WHAT IS NEEDED: In the reply, include exactly the lines of the entries below from the first to the line with "(0 1 1) NiAl2GeO6", that line included.

=== RECORD EXTRACTS ===

Properties predicted by machine learning for materials that may not exist (not calculations).

crystal, space group, system, functional, remark, result
(0 1 1) NiAl2GeO6 surface, No. 33, from the bulk band edges, ML-r²SCAN+U, -, valence band maximum below the vacuum level 7.24 eV
V contact to ZnO(000-1), -, -, ML-r²SCAN with HSE06 band edges, this method failed a lab check, n-type Schottky barrier -0.06 eV
TiSi2(010) [Cmcm]/BiTaO4(010) interface, -, -, ML-r²SCAN+rVV10 with HSE06 band edges, this method failed a lab check, n-type Schottky barrier 1.16 eV
Rb3AuIn8, I-4m2, -, ML-r²SCAN+rVV10, -, G 14.9 GPa
Ru(0001)/NbB(010) (CrB structure) stack, -, -, ML-r²SCAN+rVV10, this method failed a lab check, work of separation 5.09 J/m^2
Zn4BeTe5, I-4, -, ML-r²SCAN+rVV10, without LO-TO splitting, top zone-centre optical mode 422 1/cm
Sb, Fm-3m, dilute Ru solute, ML-r2SCAN meta-GGA, -, solution enthalpy referenced to the pure solute element 0.62 eV
C12H11N3O5, P21, (021) surface, ML-r2SCAN meta-GGA, -, valence band maximum below the vacuum level 5.81 eV
Mg2Pd5Si3, Cmc21, -, ML-r2SCAN meta-GGA, -, compression modulus 135 GPa
Ca9Gd3DyZr3N8, No. 59, -, ML-HSE06 hybrid DFT, 4f levels left out, estimated VBM–CBM gap 0.00 eV
Eu5(CO3)3Cl, C2221, -, ML-r2SCAN meta-GGA, -, G 28.3 GPa
CsLiCl2, C2/c, -, ML-r²SCAN+rVV10, without LO-TO splitting, top zone-centre optical mode 423 1/cm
Estimates from a network trained on simulations for possibly hypothetical materials (not first-principles results)

Crystal & Space group & Case & Theory & Result \\
\hline
Li(110)/β-gallia-type Ga$_{2}$O$_{3}$(100) interface & - & - & ML-r2SCAN+rVV10 with HSE06 band edges & Schottky barrier to the conduction band -0.14 eV \\
In2Ir2O7 & Fd-3m & (111) surface & an ML model of the study of adsorption in HSE06 (starting from r2SCAN's structures) & energy of sulfur adsorption with the Heyd–Scuseria–Ernzerhof (HSE06) functional -0.98 eV \\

Surrogate-model predictions for materials that may not exist.

Crystal & Space group & Functional & Remark & Result \\
\hline
GaAs0.3125Sb0.6875/In0.0625Ga0.9375Sb on In0.75Al0.25As(001) & - & ML-HSE06 + SOC & this method failed a lab check & valence band lineup (GaAs$_{0.3125}$Sb$_{0.6875}$ measured from In$_{0.0625}$Ga$_{0.9375}$Sb) -0.26 eV \\
Zr31MoN32 & Pm-3m & ML-r2SCAN meta-GGA & - & estimated energy band gap 0.00 eV \\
43.9In2O3-30.2SnO2-25.9ZrO2 glass (mol%) | ML-r²SCAN+rVV10 (remark: a learned potential made the glass) | Young's modulus E 115 GPa
non-crystalline Fe69B24Cr7 | ML-r2SCAN (remark: a learned potential made the glass; the modulus is about 15% above a fully relaxed glass's) | Young's modulus E 183 GPa
Al0.58Si0.42O0.38N0.887 glass | ML-r²SCAN+rVV10 (remark: a learned potential made the glass) | Young's modulus E 213 GPa
Hf0.55Al0.45O1.021N0.503 glass | ML-r²SCAN+rVV10 (remark: a learned potential made the glass) | Young's modulus E 167 GPa
non-crystalline Si–Y–B–O–N (21.3 at.% Si, 11.1 at.% Y, 8.6 at.% B, 33.1 at.% O and 26 at.% N) | ML-r²SCAN+rVV10 (remark: a learned potential made the glass) | Young's modulus E 115 GPa
75.8HfO2-11.2P2O5-8.1B2O3-5Li2O glass (mol%) | ML-r²SCAN+rVV10 (remark: a learned potential made the glass) | Young's modulus E 104 GPa
Li68Si6Te26 glass | ML-r²SCAN+rVV10 (remark: a learned potential made the glass) | Young's modulus E 37.0 GPa
78CaO-17ZnO-5GeO2 glass (mol%) | ML-r²SCAN+rVV10 (remark: a learned potential made the glass) | Young's modulus E 73 GPa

Learned estimates of DFT results (not calculations):

ML-r2SCAN+rVV10 run on amorphous Si68La13Ni11B8 oxynitride with 77% N (remark: a learned potential made the glass) finished: density = 3.71 g/cm³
ML estimates for real and hypothetical materials.

Calculations on WAuGa₂ in P6₃/mmc, no. 194 with ML-r2SCAN+rVV10 yield a Young's modulus of 139 GPa.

===

RESPONSE BELOW:
Properties predicted by machine learning for materials that may not exist (not calculations).

crystal, space group, system, functional, remark, result
(0 1 1) NiAl2GeO6 surface, No. 33, from the bulk band edges, ML-r²SCAN+U, -, valence band maximum below the vacuum level 7.24 eV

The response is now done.